**Problem**
All records that follow are to be restated exactly.

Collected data
Computed values

Q: What does LDA give for Ag₃In₄ in I4/mmm ((001)-plane biaxial strain: -3%)?
A: The lattice parameter a is 2.987 angstrom, the lattice parameter c is 30.36 angstrom, the calculated density is 9.601 g/cc, the average distance from each atom to its closest neighbor is 2.968 angstrom, the shortest center-to-vertex distance in the Ag coordination polyhedron is 2.959 angstrom and the longest Ag bond length in the first coordination shell is 2.990 angstrom.

Q: What does PBE+D3(BJ) give for ordered SnS₁.₇₅Se₀.₂₅ in Pm?
A: The lattice parameter a is 6.385 angstrom, the lattice parameter b is 3.688 angstrom, the lattice parameter c is 11.69 angstrom, the calculated density is 4.694 g/cc, the average distance from each atom to its closest neighbor is 2.595 angstrom and the angle β between the conventional lattice vectors a and c is 90.00 degrees.

Task: estimate the PBE result for NaGdO₂ in I4₁/amd.
Answer: lattice parameter a 4.677 angstrom, lattice parameter c 10.63 angstrom, calculated density 6.061 g/cc and average distance from each atom to its closest neighbor 2.342 angstrom
Measurements on NaGdO2 (I41/amd) find a = 4.66, c = 10.53 Å (α-LiFeO2 type).

Task: estimate the PBEsol result for ordered TiSi₀.₅Ge₀.₅ in P-6m2.
Answer: lattice parameter a 3.476 angstrom, lattice parameter c 6.466 angstrom, calculated density 4.821 g/cc, average distance from each atom to its closest neighbor 2.567 angstrom, shortest center-to-vertex distance in the Ti coordination polyhedron 2.556 angstrom and longest Ti bond length in the first coordination shell 2.599 angstrom

Task: estimate the PBEsol result for HfZrN2 in P4/mmm.
Answer: lattice parameter a 3.197 angstrom, lattice parameter c 4.526 angstrom, calculated density 10.69 g/cc, average distance from each atom to its closest neighbor 2.260 angstrom, shortest center-to-vertex distance in the N coordination polyhedron 2.260 angstrom and longest N bond length in the first coordination shell 2.263 angstrom

Q: What does PBE give for AuSn₈Sb in C222 ((100)-plane biaxial strain: +3%)?
A: The lattice parameter a is 6.434 angstrom, the lattice parameter b is 12.95 angstrom, the lattice parameter c is 6.982 angstrom, the calculated density is 7.239 g/cc, the average distance from each atom to its closest neighbor is 2.983 angstrom and the shortest center-to-vertex distance in the Sn coordination polyhedron is 2.935 angstrom.

Q: What does PBEsol give for half-Heusler TiFeTe?
A: The lattice parameter a is 5.809 angstrom, the calculated density is 7.837 g/cc and the average distance from each atom to its closest neighbor is 2.515 angstrom.

Task: estimate the PBE result for Ti₃HfCN₃ in Amm2 ((100)-plane biaxial strain: +2.25%).
Answer: lattice parameter a 3.048 angstrom, lattice parameter b 8.896 angstrom, lattice parameter c 6.303 angstrom, calculated density 7.309 g/cc, average distance from each atom to its closest neighbor 2.169 angstrom and shortest center-to-vertex distance in the N coordination polyhedron 2.166 angstrom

**Reply**
Computed values

Q: What does LDA give for Ag₃In₄ in I4/mmm ((001)-plane biaxial strain: -3%)?
A: The lattice parameter a is 2.987 angstrom, the lattice parameter c is 30.36 angstrom, the calculated density is 9.601 g/cc, the average distance from each atom to its closest neighbor is 2.968 angstrom, the shortest center-to-vertex distance in the Ag coordination polyhedron is 2.959 angstrom and the longest Ag bond length in the first coordination shell is 2.990 angstrom.

Q: What does PBE+D3(BJ) give for ordered SnS₁.₇₅Se₀.₂₅ in Pm?
A: The lattice parameter a is 6.385 angstrom, the lattice parameter b is 3.688 angstrom, the lattice parameter c is 11.69 angstrom, the calculated density is 4.694 g/cc, the average distance from each atom to its closest neighbor is 2.595 angstrom and the angle β between the conventional lattice vectors a and c is 90.00 degrees.

Task: estimate the PBE result for NaGdO₂ in I4₁/amd.
Answer: lattice parameter a 4.677 angstrom, lattice parameter c 10.63 angstrom, calculated density 6.061 g/cc and average distance from each atom to its closest neighbor 2.342 angstrom
Measurements on NaGdO2 (I41/amd) find a = 4.66, c = 10.53 Å (α-LiFeO2 type).

Task: estimate the PBEsol result for ordered TiSi₀.₅Ge₀.₅ in P-6m2.
Answer: lattice parameter a 3.476 angstrom, lattice parameter c 6.466 angstrom, calculated density 4.821 g/cc, average distance from each atom to its closest neighbor 2.567 angstrom, shortest center-to-vertex distance in the Ti coordination polyhedron 2.556 angstrom and longest Ti bond length in the first coordination shell 2.599 angstrom

Task: estimate the PBEsol result for HfZrN2 in P4/mmm.
Answer: lattice parameter a 3.197 angstrom, lattice parameter c 4.526 angstrom, calculated density 10.69 g/cc, average distance from each atom to its closest neighbor 2.260 angstrom, shortest center-to-vertex distance in the N coordination polyhedron 2.260 angstrom and longest N bond length in the first coordination shell 2.263 angstrom

Q: What does PBE give for AuSn₈Sb in C222 ((100)-plane biaxial strain: +3%)?
A: The lattice parameter a is 6.434 angstrom, the lattice parameter b is 12.95 angstrom, the lattice parameter c is 6.982 angstrom, the calculated density is 7.239 g/cc, the average distance from each atom to its closest neighbor is 2.983 angstrom and the shortest center-to-vertex distance in the Sn coordination polyhedron is 2.935 angstrom.

Q: What does PBEsol give for half-Heusler TiFeTe?
A: The lattice parameter a is 5.809 angstrom, the calculated density is 7.837 g/cc and the average distance from each atom to its closest neighbor is 2.515 angstrom.

Task: estimate the PBE result for Ti₃HfCN₃ in Amm2 ((100)-plane biaxial strain: +2.25%).
Answer: lattice parameter a 3.048 angstrom, lattice parameter b 8.896 angstrom, lattice parameter c 6.303 angstrom, calculated density 7.309 g/cc, average distance from each atom to its closest neighbor 2.169 angstrom and shortest center-to-vertex distance in the N coordination polyhedron 2.166 angstrom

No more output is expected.